[Exercise description]:
Search the material below for lines containing the string "trigonal", and copy every one you find.

*** Opening of Data for processing ***

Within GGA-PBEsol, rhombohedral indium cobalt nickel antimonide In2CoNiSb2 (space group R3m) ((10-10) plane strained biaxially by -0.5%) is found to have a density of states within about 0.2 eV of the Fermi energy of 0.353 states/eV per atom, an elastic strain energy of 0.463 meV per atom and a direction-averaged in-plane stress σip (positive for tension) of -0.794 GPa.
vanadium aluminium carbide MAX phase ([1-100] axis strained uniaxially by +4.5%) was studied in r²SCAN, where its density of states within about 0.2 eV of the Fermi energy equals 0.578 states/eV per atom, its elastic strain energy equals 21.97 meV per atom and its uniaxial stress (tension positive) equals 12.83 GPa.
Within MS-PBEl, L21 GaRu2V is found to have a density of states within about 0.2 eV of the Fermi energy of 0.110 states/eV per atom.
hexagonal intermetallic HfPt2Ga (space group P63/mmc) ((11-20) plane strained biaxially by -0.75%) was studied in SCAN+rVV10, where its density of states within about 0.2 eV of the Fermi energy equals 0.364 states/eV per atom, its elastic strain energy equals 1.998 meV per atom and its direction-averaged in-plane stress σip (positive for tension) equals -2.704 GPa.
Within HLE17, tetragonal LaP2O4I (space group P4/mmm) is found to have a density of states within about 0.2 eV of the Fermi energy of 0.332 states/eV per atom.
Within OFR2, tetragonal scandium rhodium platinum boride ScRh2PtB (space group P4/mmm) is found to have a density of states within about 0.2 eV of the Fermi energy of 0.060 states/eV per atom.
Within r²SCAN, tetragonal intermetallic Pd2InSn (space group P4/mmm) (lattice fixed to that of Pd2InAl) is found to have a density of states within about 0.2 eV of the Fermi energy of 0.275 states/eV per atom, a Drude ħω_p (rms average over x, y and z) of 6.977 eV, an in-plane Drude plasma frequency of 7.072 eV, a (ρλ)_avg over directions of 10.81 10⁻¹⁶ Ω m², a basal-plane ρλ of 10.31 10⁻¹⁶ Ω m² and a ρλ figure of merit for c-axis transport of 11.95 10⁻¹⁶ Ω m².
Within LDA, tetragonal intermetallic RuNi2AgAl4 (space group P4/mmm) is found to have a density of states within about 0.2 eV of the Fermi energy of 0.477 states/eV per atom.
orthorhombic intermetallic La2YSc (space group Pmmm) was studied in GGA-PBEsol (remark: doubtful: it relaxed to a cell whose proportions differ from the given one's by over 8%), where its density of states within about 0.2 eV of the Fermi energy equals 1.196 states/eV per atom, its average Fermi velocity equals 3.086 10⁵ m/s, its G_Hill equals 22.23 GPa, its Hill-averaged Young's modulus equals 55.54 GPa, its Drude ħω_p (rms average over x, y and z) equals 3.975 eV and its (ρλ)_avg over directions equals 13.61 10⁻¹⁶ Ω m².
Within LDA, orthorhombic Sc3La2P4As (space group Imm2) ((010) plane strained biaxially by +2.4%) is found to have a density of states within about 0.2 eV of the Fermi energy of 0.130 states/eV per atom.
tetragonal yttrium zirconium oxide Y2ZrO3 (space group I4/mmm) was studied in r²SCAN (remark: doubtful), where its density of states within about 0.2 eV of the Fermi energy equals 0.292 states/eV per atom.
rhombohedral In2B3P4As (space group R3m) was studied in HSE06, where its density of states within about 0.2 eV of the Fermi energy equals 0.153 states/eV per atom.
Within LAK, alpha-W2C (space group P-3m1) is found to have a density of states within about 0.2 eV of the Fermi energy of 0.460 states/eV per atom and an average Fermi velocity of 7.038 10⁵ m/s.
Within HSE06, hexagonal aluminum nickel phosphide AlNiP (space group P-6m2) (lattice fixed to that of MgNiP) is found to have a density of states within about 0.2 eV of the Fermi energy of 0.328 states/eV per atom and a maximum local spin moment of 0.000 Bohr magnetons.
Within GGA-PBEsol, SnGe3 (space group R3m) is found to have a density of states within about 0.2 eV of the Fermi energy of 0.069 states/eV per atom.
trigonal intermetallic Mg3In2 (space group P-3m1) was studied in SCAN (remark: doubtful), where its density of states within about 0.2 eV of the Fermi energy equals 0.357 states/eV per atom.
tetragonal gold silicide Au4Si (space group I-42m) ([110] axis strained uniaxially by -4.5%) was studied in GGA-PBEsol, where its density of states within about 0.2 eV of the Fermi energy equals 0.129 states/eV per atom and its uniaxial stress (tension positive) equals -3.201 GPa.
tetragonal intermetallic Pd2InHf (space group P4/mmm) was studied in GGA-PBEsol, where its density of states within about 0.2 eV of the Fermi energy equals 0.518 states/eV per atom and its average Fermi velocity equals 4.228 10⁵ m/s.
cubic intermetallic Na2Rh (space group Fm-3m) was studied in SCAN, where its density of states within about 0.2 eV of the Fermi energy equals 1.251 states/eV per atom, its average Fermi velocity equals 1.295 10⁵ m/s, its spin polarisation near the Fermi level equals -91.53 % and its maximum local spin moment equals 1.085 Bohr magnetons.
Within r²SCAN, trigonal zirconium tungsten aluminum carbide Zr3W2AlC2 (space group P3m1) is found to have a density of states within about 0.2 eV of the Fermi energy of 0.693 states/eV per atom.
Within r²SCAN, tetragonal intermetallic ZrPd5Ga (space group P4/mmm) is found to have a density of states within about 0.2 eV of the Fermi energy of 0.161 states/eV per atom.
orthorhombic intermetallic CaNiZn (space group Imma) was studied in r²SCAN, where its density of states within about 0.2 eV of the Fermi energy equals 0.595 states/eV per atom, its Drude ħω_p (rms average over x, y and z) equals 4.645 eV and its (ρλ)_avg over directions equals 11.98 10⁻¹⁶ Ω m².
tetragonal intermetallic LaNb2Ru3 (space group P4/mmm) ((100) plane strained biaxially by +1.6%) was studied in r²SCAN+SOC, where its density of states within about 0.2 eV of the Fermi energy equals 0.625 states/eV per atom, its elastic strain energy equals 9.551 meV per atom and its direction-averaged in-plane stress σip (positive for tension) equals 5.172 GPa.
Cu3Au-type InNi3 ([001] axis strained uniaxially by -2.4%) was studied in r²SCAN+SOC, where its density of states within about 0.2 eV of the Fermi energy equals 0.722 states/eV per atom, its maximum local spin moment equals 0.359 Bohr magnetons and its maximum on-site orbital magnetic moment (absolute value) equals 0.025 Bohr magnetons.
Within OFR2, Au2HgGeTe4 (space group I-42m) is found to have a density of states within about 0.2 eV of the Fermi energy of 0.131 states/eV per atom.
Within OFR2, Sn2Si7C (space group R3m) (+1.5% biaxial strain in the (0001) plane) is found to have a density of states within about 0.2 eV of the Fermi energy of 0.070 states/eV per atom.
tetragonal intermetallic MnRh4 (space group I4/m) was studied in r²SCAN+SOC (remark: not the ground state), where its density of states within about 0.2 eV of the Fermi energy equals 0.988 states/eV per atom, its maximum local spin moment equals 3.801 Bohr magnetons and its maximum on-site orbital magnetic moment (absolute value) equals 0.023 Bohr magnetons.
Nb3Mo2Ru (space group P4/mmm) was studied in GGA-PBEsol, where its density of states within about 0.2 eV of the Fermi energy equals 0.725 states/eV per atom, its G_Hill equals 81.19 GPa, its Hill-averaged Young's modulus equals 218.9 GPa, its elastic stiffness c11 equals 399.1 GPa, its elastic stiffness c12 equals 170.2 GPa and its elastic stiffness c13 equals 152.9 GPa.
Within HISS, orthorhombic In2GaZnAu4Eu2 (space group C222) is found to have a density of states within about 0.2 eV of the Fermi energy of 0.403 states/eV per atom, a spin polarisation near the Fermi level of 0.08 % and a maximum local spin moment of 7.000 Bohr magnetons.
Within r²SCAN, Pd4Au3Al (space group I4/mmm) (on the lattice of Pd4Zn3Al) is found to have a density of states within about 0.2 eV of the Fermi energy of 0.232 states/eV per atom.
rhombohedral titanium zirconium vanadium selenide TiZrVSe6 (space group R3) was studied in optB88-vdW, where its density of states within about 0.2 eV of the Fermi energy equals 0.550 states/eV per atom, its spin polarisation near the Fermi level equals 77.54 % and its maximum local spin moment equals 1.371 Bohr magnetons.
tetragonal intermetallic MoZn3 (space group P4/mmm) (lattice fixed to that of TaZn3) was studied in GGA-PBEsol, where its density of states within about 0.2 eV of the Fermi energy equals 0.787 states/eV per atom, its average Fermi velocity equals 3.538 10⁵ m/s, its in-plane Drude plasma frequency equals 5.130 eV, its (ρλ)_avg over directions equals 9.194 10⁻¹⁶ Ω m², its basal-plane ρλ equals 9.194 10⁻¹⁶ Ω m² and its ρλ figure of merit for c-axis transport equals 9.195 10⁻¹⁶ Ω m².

*** Close of Data for processing ***
*** Opening of Data for processing ***

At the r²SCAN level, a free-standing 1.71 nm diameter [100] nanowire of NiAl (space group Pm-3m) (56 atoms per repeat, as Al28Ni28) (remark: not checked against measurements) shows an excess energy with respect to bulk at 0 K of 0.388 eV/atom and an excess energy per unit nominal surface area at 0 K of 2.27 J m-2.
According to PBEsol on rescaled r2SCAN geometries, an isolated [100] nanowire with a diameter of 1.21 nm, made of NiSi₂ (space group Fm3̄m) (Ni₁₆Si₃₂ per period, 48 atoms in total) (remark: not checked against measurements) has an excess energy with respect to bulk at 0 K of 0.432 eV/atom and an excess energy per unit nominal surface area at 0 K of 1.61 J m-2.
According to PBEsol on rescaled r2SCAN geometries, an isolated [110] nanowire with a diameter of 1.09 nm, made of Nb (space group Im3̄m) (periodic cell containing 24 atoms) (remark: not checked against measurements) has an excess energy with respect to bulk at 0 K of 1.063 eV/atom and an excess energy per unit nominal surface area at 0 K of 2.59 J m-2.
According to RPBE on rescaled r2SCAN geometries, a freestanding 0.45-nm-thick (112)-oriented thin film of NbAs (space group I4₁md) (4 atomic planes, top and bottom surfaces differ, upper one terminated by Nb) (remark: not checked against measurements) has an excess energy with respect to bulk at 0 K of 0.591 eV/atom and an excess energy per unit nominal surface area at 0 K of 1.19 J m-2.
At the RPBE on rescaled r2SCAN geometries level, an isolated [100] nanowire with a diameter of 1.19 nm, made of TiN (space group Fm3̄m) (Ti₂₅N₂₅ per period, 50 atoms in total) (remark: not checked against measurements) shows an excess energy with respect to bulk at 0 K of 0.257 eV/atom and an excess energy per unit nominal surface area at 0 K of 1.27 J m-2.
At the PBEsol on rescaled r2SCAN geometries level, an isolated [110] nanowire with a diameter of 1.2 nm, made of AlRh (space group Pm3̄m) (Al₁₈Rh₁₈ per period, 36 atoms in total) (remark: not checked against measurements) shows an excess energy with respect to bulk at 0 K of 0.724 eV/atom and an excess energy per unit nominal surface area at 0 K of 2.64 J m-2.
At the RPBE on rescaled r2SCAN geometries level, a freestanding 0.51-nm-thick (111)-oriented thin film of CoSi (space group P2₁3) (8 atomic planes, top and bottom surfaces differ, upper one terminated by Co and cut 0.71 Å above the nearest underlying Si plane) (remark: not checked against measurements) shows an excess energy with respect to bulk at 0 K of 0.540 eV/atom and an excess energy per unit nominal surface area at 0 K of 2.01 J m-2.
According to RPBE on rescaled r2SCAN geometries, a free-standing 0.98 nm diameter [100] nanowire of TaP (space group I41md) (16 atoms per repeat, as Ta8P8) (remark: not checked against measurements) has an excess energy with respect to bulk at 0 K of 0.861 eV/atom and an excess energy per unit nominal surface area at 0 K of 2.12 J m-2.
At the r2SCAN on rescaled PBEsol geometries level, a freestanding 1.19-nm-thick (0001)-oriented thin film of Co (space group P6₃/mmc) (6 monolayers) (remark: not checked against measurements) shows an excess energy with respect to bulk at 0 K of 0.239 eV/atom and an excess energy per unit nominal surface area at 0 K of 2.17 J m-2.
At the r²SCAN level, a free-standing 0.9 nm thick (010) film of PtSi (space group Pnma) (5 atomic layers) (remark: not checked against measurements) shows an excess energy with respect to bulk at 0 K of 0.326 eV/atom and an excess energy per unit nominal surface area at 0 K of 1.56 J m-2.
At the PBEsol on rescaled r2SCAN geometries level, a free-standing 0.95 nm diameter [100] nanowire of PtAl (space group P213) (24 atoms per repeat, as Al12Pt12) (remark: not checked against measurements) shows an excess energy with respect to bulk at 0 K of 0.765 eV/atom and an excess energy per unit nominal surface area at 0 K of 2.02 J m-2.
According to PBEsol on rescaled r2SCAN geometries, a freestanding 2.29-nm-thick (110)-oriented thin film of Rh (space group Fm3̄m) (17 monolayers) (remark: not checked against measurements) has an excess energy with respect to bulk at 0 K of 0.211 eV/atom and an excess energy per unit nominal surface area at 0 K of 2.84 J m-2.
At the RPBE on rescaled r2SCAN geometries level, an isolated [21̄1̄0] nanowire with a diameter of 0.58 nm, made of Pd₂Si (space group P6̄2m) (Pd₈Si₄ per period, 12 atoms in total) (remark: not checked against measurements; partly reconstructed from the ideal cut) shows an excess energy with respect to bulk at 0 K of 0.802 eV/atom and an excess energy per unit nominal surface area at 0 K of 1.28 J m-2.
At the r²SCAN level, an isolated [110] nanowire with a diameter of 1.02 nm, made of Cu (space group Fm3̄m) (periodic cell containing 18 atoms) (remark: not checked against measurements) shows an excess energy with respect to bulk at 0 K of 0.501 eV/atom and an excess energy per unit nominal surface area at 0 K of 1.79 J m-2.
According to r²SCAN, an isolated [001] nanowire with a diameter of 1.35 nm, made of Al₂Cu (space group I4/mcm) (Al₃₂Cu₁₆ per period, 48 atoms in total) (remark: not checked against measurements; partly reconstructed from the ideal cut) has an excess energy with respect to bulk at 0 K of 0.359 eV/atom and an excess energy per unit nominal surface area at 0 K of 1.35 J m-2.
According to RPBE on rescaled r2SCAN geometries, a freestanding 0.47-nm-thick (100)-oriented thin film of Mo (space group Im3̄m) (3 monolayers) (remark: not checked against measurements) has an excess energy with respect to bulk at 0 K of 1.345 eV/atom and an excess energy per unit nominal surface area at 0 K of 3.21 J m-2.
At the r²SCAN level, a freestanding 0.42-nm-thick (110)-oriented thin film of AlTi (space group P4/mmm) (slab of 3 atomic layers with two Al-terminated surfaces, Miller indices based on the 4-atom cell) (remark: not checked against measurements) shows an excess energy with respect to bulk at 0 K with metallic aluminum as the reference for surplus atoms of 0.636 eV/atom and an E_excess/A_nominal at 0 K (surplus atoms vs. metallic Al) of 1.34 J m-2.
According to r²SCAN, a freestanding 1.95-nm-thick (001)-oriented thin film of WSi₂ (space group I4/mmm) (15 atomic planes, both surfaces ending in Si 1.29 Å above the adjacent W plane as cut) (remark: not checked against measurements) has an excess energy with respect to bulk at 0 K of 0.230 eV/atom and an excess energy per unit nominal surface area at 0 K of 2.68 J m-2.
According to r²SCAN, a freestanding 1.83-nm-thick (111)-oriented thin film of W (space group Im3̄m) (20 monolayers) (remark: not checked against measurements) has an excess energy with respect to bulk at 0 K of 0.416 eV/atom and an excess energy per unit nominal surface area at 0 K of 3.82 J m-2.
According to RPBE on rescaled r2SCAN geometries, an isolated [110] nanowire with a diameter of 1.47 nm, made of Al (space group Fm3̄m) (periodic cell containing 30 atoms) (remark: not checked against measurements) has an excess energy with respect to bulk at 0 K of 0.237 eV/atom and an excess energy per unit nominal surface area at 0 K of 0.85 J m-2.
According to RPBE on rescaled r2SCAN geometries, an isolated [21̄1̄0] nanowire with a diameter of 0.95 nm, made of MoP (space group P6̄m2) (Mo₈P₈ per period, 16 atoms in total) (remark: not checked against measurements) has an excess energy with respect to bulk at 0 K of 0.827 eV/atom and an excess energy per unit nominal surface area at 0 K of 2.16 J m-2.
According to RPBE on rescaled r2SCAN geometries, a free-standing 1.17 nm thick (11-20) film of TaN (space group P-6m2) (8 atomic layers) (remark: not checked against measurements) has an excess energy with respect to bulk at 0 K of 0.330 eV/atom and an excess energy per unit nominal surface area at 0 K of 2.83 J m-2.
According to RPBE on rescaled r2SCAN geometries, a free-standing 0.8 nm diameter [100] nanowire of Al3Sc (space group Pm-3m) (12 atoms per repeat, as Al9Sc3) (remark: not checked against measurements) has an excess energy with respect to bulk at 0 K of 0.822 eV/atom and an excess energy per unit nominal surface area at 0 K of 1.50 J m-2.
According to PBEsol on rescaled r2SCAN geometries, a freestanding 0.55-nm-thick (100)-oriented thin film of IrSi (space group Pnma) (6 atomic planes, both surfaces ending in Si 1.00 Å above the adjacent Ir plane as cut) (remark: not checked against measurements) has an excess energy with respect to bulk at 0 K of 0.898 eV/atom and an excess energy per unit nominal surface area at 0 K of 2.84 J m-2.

*** Close of Data for processing ***
*** Opening of Data for processing ***

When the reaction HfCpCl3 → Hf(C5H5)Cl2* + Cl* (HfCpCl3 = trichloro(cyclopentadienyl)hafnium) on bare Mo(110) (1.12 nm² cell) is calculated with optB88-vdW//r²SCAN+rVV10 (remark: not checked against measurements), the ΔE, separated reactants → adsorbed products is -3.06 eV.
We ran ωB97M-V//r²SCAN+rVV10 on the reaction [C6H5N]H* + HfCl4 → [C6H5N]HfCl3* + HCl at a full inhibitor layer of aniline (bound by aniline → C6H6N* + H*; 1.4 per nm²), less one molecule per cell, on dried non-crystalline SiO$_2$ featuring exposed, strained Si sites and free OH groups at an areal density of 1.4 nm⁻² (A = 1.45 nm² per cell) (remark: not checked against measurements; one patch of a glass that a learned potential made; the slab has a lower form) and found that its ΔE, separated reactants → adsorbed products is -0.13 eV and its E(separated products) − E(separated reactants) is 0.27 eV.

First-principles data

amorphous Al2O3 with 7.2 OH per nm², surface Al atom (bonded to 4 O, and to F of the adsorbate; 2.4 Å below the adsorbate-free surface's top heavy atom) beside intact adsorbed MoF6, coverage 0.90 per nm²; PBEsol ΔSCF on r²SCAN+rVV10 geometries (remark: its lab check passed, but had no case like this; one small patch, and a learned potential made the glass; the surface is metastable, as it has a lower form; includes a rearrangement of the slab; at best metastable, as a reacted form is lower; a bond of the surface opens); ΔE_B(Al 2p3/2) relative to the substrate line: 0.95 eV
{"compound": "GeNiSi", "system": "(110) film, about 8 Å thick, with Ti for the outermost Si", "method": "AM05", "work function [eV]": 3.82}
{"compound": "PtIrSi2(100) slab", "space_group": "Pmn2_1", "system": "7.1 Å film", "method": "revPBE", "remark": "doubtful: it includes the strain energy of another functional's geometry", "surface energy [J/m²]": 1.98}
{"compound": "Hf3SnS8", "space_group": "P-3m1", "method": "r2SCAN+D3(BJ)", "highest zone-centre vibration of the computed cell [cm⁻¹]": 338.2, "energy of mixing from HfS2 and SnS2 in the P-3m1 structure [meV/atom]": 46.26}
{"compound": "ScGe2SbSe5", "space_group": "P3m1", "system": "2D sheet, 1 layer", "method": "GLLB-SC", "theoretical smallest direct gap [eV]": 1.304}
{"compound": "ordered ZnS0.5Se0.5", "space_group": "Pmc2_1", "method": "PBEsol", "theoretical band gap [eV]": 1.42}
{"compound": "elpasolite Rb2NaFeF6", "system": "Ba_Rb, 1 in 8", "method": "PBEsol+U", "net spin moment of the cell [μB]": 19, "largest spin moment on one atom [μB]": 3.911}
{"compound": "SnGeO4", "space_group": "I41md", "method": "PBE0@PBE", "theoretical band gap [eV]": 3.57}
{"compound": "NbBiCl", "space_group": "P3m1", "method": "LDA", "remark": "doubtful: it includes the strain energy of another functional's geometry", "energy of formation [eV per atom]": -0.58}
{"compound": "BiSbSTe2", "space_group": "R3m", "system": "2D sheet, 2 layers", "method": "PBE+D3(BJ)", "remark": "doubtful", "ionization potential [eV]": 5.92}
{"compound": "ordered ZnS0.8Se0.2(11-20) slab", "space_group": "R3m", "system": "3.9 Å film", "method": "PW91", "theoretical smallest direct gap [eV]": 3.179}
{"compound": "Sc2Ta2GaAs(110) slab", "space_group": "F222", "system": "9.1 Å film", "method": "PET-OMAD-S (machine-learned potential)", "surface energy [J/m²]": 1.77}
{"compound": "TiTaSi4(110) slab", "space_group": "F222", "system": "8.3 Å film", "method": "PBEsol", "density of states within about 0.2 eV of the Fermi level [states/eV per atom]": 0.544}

*** Close of Data for processing ***

[Output of the exercise]:
trigonal intermetallic Mg3In2 (space group P-3m1) was studied in SCAN (remark: doubtful), where its density of states within about 0.2 eV of the Fermi energy equals 0.357 states/eV per atom.
Within r²SCAN, trigonal zirconium tungsten aluminum carbide Zr3W2AlC2 (space group P3m1) is found to have a density of states within about 0.2 eV of the Fermi energy of 0.693 states/eV per atom.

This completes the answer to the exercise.